Work to complete: Reproduce the opening lines of the records exactly, up to and including the line in which "DFT-PBEsol predicts that LaTaC2" occurs.

Data for this task:
* * *

First-principles data

DFT-PBEsol gives MgVN2 in R-3m an orientation-averaged ρλ product of 8.616 10⁻¹⁶ Ω m², a ρλ perpendicular to the c-axis of 6.261 10⁻¹⁶ Ω m², a (ρλ)_c of 34.81 10⁻¹⁶ Ω m², a ν_VRH of 0.208, a polycrystalline longitudinal sound velocity of 9.859 km s⁻¹ and a transverse elastic wave velocity in the polycrystal of 5.988 km s⁻¹.
DFT-PBEsol gives IrCu2Al in I4/mmm an orientation-averaged ρλ product of 8.751 10⁻¹⁶ Ω m², a ρλ perpendicular to the c-axis of 10.07 10⁻¹⁶ Ω m², a (ρλ)_c of 6.928 10⁻¹⁶ Ω m² and a ν_VRH of 0.376.
DFT-PBEsol gives Sr2CaAl in P4/mmm an orientation-averaged ρλ product of 23.28 10⁻¹⁶ Ω m², a ρλ perpendicular to the c-axis of 22.98 10⁻¹⁶ Ω m², a (ρλ)_c of 23.88 10⁻¹⁶ Ω m², a ν_VRH of 0.222, a polycrystalline longitudinal sound velocity of 3.843 km s⁻¹ and a transverse elastic wave velocity in the polycrystal of 2.297 km s⁻¹.
DFT-PBEsol predicts that LaTaC2 in R-3m has an orientation-averaged ρλ product of 27.21 10⁻¹⁶ Ω m², a ρλ perpendicular to the c-axis of 30.65 10⁻¹⁶ Ω m², a (ρλ)_c of 22.22 10⁻¹⁶ Ω m², a ν_VRH of 0.240, a polycrystalline longitudinal sound velocity of 5.936 km s⁻¹ and a transverse elastic wave velocity in the polycrystal of 3.472 km s⁻¹.
DFT-PBEsol predicts that CaYSn2 in P4/mmm has an orientation-averaged ρλ product of 11.92 10⁻¹⁶ Ω m², a ρλ perpendicular to the c-axis of 10.37 10⁻¹⁶ Ω m², a (ρλ)_c of 17.04 10⁻¹⁶ Ω m², a ν_VRH of 0.287, a polycrystalline longitudinal sound velocity of 3.930 km s⁻¹ and a transverse elastic wave velocity in the polycrystal of 2.146 km s⁻¹.
DFT-PBEsol predicts that TiCu3In2 in P4/mmm has an orientation-averaged ρλ product of 13.98 10⁻¹⁶ Ω m², a ρλ perpendicular to the c-axis of 11.98 10⁻¹⁶ Ω m² and a (ρλ)_c of 20.99 10⁻¹⁶ Ω m².
DFT-PBEsol gives VNi2Zn in P4/mmm an orientation-averaged ρλ product of 8.625 10⁻¹⁶ Ω m², a ρλ perpendicular to the c-axis of 8.595 10⁻¹⁶ Ω m², a (ρλ)_c of 8.684 10⁻¹⁶ Ω m², a ν_VRH of 0.311, a polycrystalline longitudinal sound velocity of 6.064 km s⁻¹ and a transverse elastic wave velocity in the polycrystal of 3.179 km s⁻¹.
DFT-PBEsol predicts that MgZr2Al in I4/mmm has an orientation-averaged ρλ product of 10.70 10⁻¹⁶ Ω m², a ρλ perpendicular to the c-axis of 8.763 10⁻¹⁶ Ω m², a (ρλ)_c of 19.18 10⁻¹⁶ Ω m², a ν_VRH of 0.311, a polycrystalline longitudinal sound velocity of 5.369 km s⁻¹ and a transverse elastic wave velocity in the polycrystal of 2.810 km s⁻¹.
SG4 gives LaHfRh2 in P4/mmm an orientation-averaged ρλ product of 10.38 10⁻¹⁶ Ω m², a ρλ perpendicular to the c-axis of 10.45 10⁻¹⁶ Ω m², a (ρλ)_c of 10.23 10⁻¹⁶ Ω m², a ν_VRH of 0.381, a polycrystalline longitudinal sound velocity of 3.970 km s⁻¹ and a transverse elastic wave velocity in the polycrystal of 1.741 km s⁻¹.
DFT-PBEsol predicts that MgNi2In in P4/mmm has an orientation-averaged ρλ product of 8.131 10⁻¹⁶ Ω m², a ρλ perpendicular to the c-axis of 8.246 10⁻¹⁶ Ω m², a (ρλ)_c of 7.911 10⁻¹⁶ Ω m², a ν_VRH of 0.340, a polycrystalline longitudinal sound velocity of 4.882 km s⁻¹ and a transverse elastic wave velocity in the polycrystal of 2.402 km s⁻¹.
DFT-PBEsol gives Mg2AuAg in P4/mmm an orientation-averaged ρλ product of 9.428 10⁻¹⁶ Ω m², a ρλ perpendicular to the c-axis of 9.514 10⁻¹⁶ Ω m², a (ρλ)_c of 9.260 10⁻¹⁶ Ω m², a relative energy vs. the Fm-3m polymorph of 12.36 meV/atom, a ν_VRH of 0.328 and a polycrystalline longitudinal sound velocity of 3.882 km s⁻¹.
DFT-PBEsol predicts that Sr4Zn in Pm-3m has an orientation-averaged ρλ product of 21.23 10⁻¹⁶ Ω m², a ν_VRH of 0.363, a polycrystalline longitudinal sound velocity of 2.741 km s⁻¹, a transverse elastic wave velocity in the polycrystal of 1.271 km s⁻¹ and an elastic Debye temperature θ_D of 118.1 K.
| compound | space group | system | functional | remark | result | expt. |
|---|---|---|---|---|---|---|
| Y2S3 | Pnma | - | r2SCAN+D3(BJ) | - | energy of formation -2.53 eV per atom | Y2S3 (P21/m): formation enthalpy -1180 kJ/mol (298 K) |
| Cd2HfO6Sn | R3, #146 | neutral O vacancy defect (VO) (site 2 of 2), 30-atom simulation cell | DFT (r2SCAN) | doubtful: the cells may differ in a second way, such as a distortion that only some of them made, so their differences needn't come from the stated change | mean outward shift of the defect site's first shell of neighbours -0.134 Å; largest shift of a host atom 0.750 Å | - |
| BaLa5Sb6 | C2/m | - | DFT (r2SCAN) | - | density of states within about 0.4 eV of the Fermi level 0.556 states/eV per atom | - |
| C3Ga2Hf5 | C2/m, #12 | neutral C vacancy defect (VC) (site 1 of 2), 30-atom simulation cell | TM | - | density of states within about 0.4 eV of the Fermi level 0.341 states/eV per atom | - |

* * *

Answer box:
First-principles data

DFT-PBEsol gives MgVN2 in R-3m an orientation-averaged ρλ product of 8.616 10⁻¹⁶ Ω m², a ρλ perpendicular to the c-axis of 6.261 10⁻¹⁶ Ω m², a (ρλ)_c of 34.81 10⁻¹⁶ Ω m², a ν_VRH of 0.208, a polycrystalline longitudinal sound velocity of 9.859 km s⁻¹ and a transverse elastic wave velocity in the polycrystal of 5.988 km s⁻¹.
DFT-PBEsol gives IrCu2Al in I4/mmm an orientation-averaged ρλ product of 8.751 10⁻¹⁶ Ω m², a ρλ perpendicular to the c-axis of 10.07 10⁻¹⁶ Ω m², a (ρλ)_c of 6.928 10⁻¹⁶ Ω m² and a ν_VRH of 0.376.
DFT-PBEsol gives Sr2CaAl in P4/mmm an orientation-averaged ρλ product of 23.28 10⁻¹⁶ Ω m², a ρλ perpendicular to the c-axis of 22.98 10⁻¹⁶ Ω m², a (ρλ)_c of 23.88 10⁻¹⁶ Ω m², a ν_VRH of 0.222, a polycrystalline longitudinal sound velocity of 3.843 km s⁻¹ and a transverse elastic wave velocity in the polycrystal of 2.297 km s⁻¹.
DFT-PBEsol predicts that LaTaC2 in R-3m has an orientation-averaged ρλ product of 27.21 10⁻¹⁶ Ω m², a ρλ perpendicular to the c-axis of 30.65 10⁻¹⁶ Ω m², a (ρλ)_c of 22.22 10⁻¹⁶ Ω m², a ν_VRH of 0.240, a polycrystalline longitudinal sound velocity of 5.936 km s⁻¹ and a transverse elastic wave velocity in the polycrystal of 3.472 km s⁻¹.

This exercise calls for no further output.